# EXERCISE REQUIREMENTS
Take the listing and print it in full, exactly as given.

# DATA BELOW
:::::

* LaOBr [R-3m]: ML-r²SCAN, quasi-harmonic to first order mean linear thermal expansion coefficient at 300 K from r2SCAN 15 10⁻⁶/K
* Cs2HgCdF6 [Fm-3m]: ML-r²SCAN, quasi-harmonic to first order mean linear thermal expansion coefficient at 300 K from r2SCAN 13 10⁻⁶/K
* Pd3Cu2Zn [Cm]: ML-r²SCAN, quasi-harmonic to first order mean linear thermal expansion coefficient at 300 K from r2SCAN 14 10⁻⁶/K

:::::

# RESULT BELOW
* LaOBr [R-3m]: ML-r²SCAN, quasi-harmonic to first order mean linear thermal expansion coefficient at 300 K from r2SCAN 15 10⁻⁶/K
* Cs2HgCdF6 [Fm-3m]: ML-r²SCAN, quasi-harmonic to first order mean linear thermal expansion coefficient at 300 K from r2SCAN 13 10⁻⁶/K
* Pd3Cu2Zn [Cm]: ML-r²SCAN, quasi-harmonic to first order mean linear thermal expansion coefficient at 300 K from r2SCAN 14 10⁻⁶/K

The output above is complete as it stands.